Exercise brief:
In the entries that follow, the lines from the one with "clean Cu(111) vs." through the one with "one Bi atom on" are the ones to write out, exactly and with both ends included. Nothing else should appear.

---- Source information

First-principles data

Compound, Space group, Case, Functional, Remark, Result
anatase-phase TiO2 with 4 Sc substituted for Ti and 2 O atoms removed in a cell of 8 formula units, -, "space group C2/m, lowest-energy configuration sampled, fully relaxed at zero pressure, a ≤ b in the parent anatase frame, single domain, strain held fixed, 0 K", r2SCAN+rVV10 with PBEsol's Born charges and ε∞, this method missed its lab check; the anatase cell is partly reconstructed, isotropic average of the static dielectric tensor 15.5; static dielectric constant ε0 in the a direction 13.1; static permittivity εb 16.0; static dielectric tensor component εcc 17.3
bare W(110), -, "tricarbonyl(cycloheptatriene)molybdenum adsorbed on a full inhibitor layer of trimethoxy(propyl)silane (bound by Si(nPr)(OMe)3 → SiC5H13O2* + CH2O* + ½ H2; 2.0 per nm²), less one molecule per cell,, 1.48 nm² cell", transition-state theory on r2SCAN+rVV10, not checked against measurements; the adsorbed molecule has taken so much charge that it has all but reacted; the reference layer relaxed to a lower form; with estimated vibrations, activation energy for molecular desorption from the Arrhenius equation at 250 °C 5.88 eV; log10(ν_des / s⁻¹) for desorption of the intact molecule at 250 °C 21.6; log10 of the rate constant for non-dissociative desorption in s⁻¹ at 150 °C -48.4; log10 of the rate constant for non-dissociative desorption in s⁻¹ at 250 °C -35.0; log10 of the rate constant for non-dissociative desorption in s⁻¹ at 350 °C -25.9
diamond cubic Si, Fd-3m, "Nb on Si's site, net spin 0 μB at charge +1 and 1 μB at charge 0", r2SCAN meta-GGA, "one vibration describes it poorly; such barriers missed their lab check, and real ones can be far lower", "classical barrier to hole trapping by the defect in charge state 0, from configuration-coordinate curves 0.18 eV; Marcus hole-capture barrier, q = 0 0.01 eV"
elemental ruthenium (Ru), "P63/mmc, #194", "2D triangular Ru_15 cluster adsorbed on the (0001) facet, unreconstructed, monolayer-high, unfaulted stacking, 6×6 supercell, B-type step edges (triangular microfacets)", GGA-PBEsol, -, workfunction 4.61 eV
L21 YAg2In, -, DFT-r2SCAN optimised crystal structure, LAK, -, "specific Sharvin conductance, (001) plane 0.402 ×10¹⁵ S/m²; specific Sharvin conductance, (110) plane 0.406 ×10¹⁵ S/m²; specific Sharvin conductance, (111) plane 0.433 ×10¹⁵ S/m²"
clean Cu(111) vs. amorphous TiO2 with 4.1 OH/nm², -, "initial uptake of HfCl4 after the inhibitor trimethoxy(propyl)silane (100 Pa; a full layer wherever it stays), at 10 Pa precursor", transition-state theory on optB88-vdW//r2SCAN+rVV10 (no better than guessing on published processes), "r2SCAN+rVV10 missed its lab check on sticking probabilities; first steps on ideal surfaces, not a film's selectivity; one patch of a glass that a learned potential made; the limits are for a further step that takes 1 s or no time; this approach missed its lab check on selectivity; uptake on TiO2 is rough", "lower bound on log10 of the ratio of uptake rates, Cu(111) to TiO2, at 150 °C -8.0; lower bound on log10 of the ratio of uptake rates, Cu(111) to TiO2, at 250 °C -9.0; lower bound on log10 of the ratio of uptake rates, Cu(111) to TiO2, at 350 °C -9.4; upper limit of log10 of the uptake rate on Cu(111) over that on TiO2 at 150 °C 0.1; upper limit of log10 of the uptake rate on Cu(111) over that on TiO2 at 250 °C 0.6; upper limit of log10 of the uptake rate on Cu(111) over that on TiO2 at 350 °C 1.2"
one Bi atom on free-standing pristine monolayer 1H-MoTe2, -, -, r2SCAN+rVV10, this method missed its lab check, E_sheet + E_free atom − E_sheet+atom at the most stable site 0.37 eV; saddle-point energy for permeation relative to the free atom 1.86 eV; lowest-energy-site energy with respect to bulk bismuth 2.17 eV; energy change on moving one Bi atom from the bulk to the transition state for crossing the sheet 4.41 eV
"Si/C co-substituted wurtzite Al0.75Sc0.25N (4.17% of cation sites Si, 4.17% of anion sites C)", -, "fully relaxed, single Al34Sc12Si2C2N46 SQS", GGA-PBEsol, not checked against measurements, lattice constant a 3.228 Å; lattice constant c 4.979 Å
the aqueous cleavage of the Si-N bond of Si(OH)3-NHSi(CH3)3 (a cluster model of SiCN) by H3PO4, -, "3 further explicit waters, etchant at 1 mol/L, associative path", r2SCAN-D4/SMD//B3LYP-D4, this method missed its lab check, "Gibbs free energy of association of the separated reactants into the reactant complex at 25 °C -5.0 kJ/mol; Gibbs free energy of the first transition state (Si-O bond formation) relative to the separated reactants at 25 °C 7.6 kJ/mol; G_rel of the intermediate (adduct, 25 °C, separated reactants as reference) -7.2 kJ/mol; ΔG(separated reactants → TS2) for Si–N bond cleavage with transfer of hydrogen at 25 °C 9.9 kJ/mol; relative free energy of the product complex (PC) at 25 °C, with the sum of the isolated reactants set to zero -73.7 kJ/mol"
gaseous Ga(NHMe)3, -, -, PBE0-D3(BJ), -, Ga-L bond length (L bound through N) 1.810 Å; partial charge on the central Ga from IAO population analysis 1.00 e; Q_Bader of the central Ga 1.68 e
WCl5···CH3OH precursor complex on the gas-phase protolysis pathway to W(CH3O)Cl4 + HCl, -, multiplicity: doublet, PBE0-D3(BJ)//ωB97X-D3(BJ), not checked against measurements; strong spin-orbit coupling is left out, relative enthalpy ΔH at 298 K (isolated reactants taken as zero) -76.9 kJ/mol
gallium monoarsenide (GaAs), -, "As-on-Ga antisite defect (AsGa), charge state 0", r2SCAN meta-GGA, such values missed their lab check; one k-point can split like atoms by about 0.3 eV, "As 3d EB(defective) − EB(pristine) in the initial-state picture for an atom 0.0 Å from the defect centre 0.89 eV; average initial-state As 3d core-level shift (CLS, binding-energy scale) from pristine bulk for 3 atoms in the shell 2.6 Å from the defect center, lower in value of the shell's 2 environments 0.05 eV; initial-state As 3d core-level binding energy shift relative to the pristine crystal for an atom 2.6 Å from the defect center (higher value of 2 inequivalent site types at that distance) 0.21 eV"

--------

Reply:
clean Cu(111) vs. amorphous TiO2 with 4.1 OH/nm², -, "initial uptake of HfCl4 after the inhibitor trimethoxy(propyl)silane (100 Pa; a full layer wherever it stays), at 10 Pa precursor", transition-state theory on optB88-vdW//r2SCAN+rVV10 (no better than guessing on published processes), "r2SCAN+rVV10 missed its lab check on sticking probabilities; first steps on ideal surfaces, not a film's selectivity; one patch of a glass that a learned potential made; the limits are for a further step that takes 1 s or no time; this approach missed its lab check on selectivity; uptake on TiO2 is rough", "lower bound on log10 of the ratio of uptake rates, Cu(111) to TiO2, at 150 °C -8.0; lower bound on log10 of the ratio of uptake rates, Cu(111) to TiO2, at 250 °C -9.0; lower bound on log10 of the ratio of uptake rates, Cu(111) to TiO2, at 350 °C -9.4; upper limit of log10 of the uptake rate on Cu(111) over that on TiO2 at 150 °C 0.1; upper limit of log10 of the uptake rate on Cu(111) over that on TiO2 at 250 °C 0.6; upper limit of log10 of the uptake rate on Cu(111) over that on TiO2 at 350 °C 1.2"
one Bi atom on free-standing pristine monolayer 1H-MoTe2, -, -, r2SCAN+rVV10, this method missed its lab check, E_sheet + E_free atom − E_sheet+atom at the most stable site 0.37 eV; saddle-point energy for permeation relative to the free atom 1.86 eV; lowest-energy-site energy with respect to bulk bismuth 2.17 eV; energy change on moving one Bi atom from the bulk to the transition state for crossing the sheet 4.41 eV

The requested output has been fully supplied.